Where "symmetry" appears in a line of the entries below, that line should be copied.

- Records for this exercise -
● ● ● ● ● ● ●

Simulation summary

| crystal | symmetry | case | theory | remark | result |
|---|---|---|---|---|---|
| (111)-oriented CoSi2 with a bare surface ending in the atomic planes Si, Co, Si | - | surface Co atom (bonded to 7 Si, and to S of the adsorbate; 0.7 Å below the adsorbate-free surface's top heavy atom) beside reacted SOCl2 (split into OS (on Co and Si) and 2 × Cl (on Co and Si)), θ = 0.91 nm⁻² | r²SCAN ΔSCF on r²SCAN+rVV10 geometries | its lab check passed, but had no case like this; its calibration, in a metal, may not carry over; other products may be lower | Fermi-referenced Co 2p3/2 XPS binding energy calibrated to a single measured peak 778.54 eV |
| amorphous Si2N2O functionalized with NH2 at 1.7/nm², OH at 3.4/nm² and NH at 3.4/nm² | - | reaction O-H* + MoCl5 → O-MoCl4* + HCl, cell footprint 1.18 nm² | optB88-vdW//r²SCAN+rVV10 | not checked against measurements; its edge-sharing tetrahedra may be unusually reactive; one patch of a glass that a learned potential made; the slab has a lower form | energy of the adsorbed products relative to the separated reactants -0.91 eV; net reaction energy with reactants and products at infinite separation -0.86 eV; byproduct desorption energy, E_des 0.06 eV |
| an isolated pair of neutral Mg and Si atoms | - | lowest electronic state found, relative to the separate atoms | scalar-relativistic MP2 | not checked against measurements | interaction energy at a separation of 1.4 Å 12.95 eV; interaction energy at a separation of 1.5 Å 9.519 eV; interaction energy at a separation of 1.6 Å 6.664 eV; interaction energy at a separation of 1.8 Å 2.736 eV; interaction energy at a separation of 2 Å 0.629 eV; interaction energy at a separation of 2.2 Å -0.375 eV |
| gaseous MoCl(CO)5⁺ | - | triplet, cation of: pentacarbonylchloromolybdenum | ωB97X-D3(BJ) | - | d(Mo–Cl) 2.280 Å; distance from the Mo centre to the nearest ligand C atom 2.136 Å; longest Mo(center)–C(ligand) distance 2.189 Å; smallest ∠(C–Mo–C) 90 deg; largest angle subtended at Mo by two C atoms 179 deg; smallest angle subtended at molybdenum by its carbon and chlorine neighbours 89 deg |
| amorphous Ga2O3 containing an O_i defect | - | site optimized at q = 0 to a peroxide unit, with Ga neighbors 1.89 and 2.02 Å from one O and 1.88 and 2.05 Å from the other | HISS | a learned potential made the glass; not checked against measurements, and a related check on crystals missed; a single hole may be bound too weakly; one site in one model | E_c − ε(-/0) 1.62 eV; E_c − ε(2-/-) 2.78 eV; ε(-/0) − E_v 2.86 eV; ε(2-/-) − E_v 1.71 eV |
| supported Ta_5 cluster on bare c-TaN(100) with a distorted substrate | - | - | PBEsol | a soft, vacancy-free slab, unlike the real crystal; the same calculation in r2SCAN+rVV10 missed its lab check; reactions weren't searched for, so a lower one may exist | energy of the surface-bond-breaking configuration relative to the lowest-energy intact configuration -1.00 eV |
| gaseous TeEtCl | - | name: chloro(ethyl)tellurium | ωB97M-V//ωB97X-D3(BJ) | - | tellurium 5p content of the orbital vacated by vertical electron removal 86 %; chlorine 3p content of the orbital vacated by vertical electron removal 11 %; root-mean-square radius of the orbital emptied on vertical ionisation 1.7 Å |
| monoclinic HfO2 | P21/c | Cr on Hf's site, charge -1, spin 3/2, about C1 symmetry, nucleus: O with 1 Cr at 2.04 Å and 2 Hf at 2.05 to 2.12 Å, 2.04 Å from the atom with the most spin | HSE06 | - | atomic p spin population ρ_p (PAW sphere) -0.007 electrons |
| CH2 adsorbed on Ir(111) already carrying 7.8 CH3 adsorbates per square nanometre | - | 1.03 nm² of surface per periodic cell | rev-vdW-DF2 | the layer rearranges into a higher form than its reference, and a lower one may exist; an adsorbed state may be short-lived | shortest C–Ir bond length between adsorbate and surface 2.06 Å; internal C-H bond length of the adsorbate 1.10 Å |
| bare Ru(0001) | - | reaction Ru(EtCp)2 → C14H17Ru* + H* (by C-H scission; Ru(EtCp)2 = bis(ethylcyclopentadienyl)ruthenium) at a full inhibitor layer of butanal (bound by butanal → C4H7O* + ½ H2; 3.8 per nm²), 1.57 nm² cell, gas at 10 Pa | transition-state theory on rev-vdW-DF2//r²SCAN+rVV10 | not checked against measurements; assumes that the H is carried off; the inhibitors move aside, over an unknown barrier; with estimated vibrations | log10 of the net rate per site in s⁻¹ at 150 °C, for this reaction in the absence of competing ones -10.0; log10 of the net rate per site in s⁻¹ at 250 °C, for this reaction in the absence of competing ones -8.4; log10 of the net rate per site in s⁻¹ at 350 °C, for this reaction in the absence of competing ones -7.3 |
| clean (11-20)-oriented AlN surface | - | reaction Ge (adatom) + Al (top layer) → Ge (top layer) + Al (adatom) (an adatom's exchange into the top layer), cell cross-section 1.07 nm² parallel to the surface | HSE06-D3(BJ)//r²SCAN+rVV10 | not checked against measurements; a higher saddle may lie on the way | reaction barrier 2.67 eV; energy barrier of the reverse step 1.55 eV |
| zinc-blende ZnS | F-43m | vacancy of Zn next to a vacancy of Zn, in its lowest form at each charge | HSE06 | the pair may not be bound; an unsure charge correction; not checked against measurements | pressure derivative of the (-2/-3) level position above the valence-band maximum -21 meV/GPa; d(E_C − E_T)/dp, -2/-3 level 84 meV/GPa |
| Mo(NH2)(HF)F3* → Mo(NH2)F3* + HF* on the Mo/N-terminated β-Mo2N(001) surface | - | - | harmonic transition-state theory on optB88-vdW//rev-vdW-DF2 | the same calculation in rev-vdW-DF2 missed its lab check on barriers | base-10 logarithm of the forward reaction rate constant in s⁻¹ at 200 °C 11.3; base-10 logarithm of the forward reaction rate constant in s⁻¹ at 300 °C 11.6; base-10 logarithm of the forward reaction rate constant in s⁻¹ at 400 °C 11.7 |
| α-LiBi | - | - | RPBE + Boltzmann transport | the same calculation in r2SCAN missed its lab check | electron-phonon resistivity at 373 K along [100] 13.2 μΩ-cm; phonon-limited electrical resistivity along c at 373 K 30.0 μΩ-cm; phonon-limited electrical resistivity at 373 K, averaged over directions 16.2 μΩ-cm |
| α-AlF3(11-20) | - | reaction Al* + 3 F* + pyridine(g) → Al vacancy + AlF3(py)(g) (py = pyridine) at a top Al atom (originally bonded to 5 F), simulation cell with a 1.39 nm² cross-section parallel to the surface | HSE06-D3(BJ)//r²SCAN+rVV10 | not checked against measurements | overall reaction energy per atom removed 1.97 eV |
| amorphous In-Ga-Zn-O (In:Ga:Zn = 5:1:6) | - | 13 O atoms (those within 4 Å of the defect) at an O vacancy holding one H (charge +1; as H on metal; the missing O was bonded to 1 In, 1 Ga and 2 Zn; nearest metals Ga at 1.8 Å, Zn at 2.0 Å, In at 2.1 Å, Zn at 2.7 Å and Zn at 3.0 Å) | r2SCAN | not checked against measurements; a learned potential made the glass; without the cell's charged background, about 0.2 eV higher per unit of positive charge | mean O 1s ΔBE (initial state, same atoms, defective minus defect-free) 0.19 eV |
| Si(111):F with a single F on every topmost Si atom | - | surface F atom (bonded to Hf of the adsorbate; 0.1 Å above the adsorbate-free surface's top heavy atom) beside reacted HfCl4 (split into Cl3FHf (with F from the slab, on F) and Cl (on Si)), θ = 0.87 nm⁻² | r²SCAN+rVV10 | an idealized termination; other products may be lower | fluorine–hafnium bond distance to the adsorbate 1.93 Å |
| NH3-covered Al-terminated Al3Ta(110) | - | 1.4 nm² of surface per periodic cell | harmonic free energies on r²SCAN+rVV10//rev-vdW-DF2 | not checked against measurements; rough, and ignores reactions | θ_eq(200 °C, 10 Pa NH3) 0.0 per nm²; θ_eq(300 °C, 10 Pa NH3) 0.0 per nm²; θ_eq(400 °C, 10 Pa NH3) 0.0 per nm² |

● ● ● ● ● ● ●

- Exercise response -
| crystal | symmetry | case | theory | remark | result |
| monoclinic HfO2 | P21/c | Cr on Hf's site, charge -1, spin 3/2, about C1 symmetry, nucleus: O with 1 Cr at 2.04 Å and 2 Hf at 2.05 to 2.12 Å, 2.04 Å from the atom with the most spin | HSE06 | - | atomic p spin population ρ_p (PAW sphere) -0.007 electrons |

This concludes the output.